What is expected.
Look below for the line containing "- Sn4CN3 in"; from there, print each line exactly up to and including the line containing "- Ta2Se/single-layer h-BN", and stop.

Material for this exercise.
------------------------------------------------------------------------
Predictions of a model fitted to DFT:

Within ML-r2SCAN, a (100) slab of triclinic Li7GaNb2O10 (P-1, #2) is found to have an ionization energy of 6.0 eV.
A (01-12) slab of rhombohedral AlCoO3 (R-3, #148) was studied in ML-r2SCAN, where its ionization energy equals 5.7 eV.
------------------------------------------------------------------------
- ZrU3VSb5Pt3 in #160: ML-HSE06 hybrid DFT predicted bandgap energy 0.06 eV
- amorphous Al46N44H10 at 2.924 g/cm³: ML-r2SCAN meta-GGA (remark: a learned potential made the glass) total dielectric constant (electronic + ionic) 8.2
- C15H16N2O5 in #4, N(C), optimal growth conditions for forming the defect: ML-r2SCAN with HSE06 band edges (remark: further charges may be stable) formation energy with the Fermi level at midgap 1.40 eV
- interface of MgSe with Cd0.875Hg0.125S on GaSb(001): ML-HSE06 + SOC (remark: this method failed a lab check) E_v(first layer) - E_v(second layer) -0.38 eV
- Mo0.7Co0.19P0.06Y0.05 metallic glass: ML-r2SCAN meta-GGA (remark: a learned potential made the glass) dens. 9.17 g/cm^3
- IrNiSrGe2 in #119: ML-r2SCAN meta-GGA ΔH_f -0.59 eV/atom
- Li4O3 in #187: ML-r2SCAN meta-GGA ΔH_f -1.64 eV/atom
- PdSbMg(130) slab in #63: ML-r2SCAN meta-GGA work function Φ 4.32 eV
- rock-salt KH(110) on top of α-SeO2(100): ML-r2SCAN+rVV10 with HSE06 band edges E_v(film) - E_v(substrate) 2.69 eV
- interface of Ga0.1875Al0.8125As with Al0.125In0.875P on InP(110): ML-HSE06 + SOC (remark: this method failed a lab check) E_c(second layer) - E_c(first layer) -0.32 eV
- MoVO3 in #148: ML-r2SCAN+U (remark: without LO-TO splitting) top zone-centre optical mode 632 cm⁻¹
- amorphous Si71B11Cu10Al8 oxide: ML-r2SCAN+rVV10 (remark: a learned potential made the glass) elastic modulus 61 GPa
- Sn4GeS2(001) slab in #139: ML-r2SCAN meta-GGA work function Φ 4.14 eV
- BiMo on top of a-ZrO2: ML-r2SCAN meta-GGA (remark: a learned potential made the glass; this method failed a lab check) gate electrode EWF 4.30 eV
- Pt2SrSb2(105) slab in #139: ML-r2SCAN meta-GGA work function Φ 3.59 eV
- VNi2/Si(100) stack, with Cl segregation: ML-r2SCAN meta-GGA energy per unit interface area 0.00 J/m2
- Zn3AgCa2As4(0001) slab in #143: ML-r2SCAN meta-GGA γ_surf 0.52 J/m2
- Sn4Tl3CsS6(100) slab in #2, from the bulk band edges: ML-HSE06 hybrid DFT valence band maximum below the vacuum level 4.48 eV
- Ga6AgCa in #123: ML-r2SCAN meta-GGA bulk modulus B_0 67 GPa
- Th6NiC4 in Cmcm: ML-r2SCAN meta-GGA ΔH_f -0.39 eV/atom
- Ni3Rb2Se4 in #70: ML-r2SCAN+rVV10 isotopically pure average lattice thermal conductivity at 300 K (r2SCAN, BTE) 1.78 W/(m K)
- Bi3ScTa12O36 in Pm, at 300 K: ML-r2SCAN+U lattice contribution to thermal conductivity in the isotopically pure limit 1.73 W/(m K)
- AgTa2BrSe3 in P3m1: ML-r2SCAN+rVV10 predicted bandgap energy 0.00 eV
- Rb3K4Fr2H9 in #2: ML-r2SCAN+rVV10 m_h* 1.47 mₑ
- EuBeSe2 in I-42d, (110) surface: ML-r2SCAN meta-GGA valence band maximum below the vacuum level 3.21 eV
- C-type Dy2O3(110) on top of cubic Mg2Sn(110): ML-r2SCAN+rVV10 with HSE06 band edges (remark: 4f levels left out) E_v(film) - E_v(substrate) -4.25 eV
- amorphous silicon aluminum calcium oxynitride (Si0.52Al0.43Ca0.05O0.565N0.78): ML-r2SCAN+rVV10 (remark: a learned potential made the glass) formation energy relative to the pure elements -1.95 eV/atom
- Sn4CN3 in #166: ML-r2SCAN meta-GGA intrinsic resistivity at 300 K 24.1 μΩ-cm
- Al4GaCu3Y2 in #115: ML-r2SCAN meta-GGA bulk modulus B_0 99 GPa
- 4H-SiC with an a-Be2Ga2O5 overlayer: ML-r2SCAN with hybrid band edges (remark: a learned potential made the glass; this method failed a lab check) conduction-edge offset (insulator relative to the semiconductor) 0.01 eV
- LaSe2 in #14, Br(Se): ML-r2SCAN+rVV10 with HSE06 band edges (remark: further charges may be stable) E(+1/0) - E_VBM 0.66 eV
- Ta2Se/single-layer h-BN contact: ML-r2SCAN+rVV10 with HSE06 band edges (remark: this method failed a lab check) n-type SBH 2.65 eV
------------------------------------------------------------------------
Result of this exercise.
- Sn4CN3 in #166: ML-r2SCAN meta-GGA intrinsic resistivity at 300 K 24.1 μΩ-cm
- Al4GaCu3Y2 in #115: ML-r2SCAN meta-GGA bulk modulus B_0 99 GPa
- 4H-SiC with an a-Be2Ga2O5 overlayer: ML-r2SCAN with hybrid band edges (remark: a learned potential made the glass; this method failed a lab check) conduction-edge offset (insulator relative to the semiconductor) 0.01 eV
- LaSe2 in #14, Br(Se): ML-r2SCAN+rVV10 with HSE06 band edges (remark: further charges may be stable) E(+1/0) - E_VBM 0.66 eV
- Ta2Se/single-layer h-BN contact: ML-r2SCAN+rVV10 with HSE06 band edges (remark: this method failed a lab check) n-type SBH 2.65 eV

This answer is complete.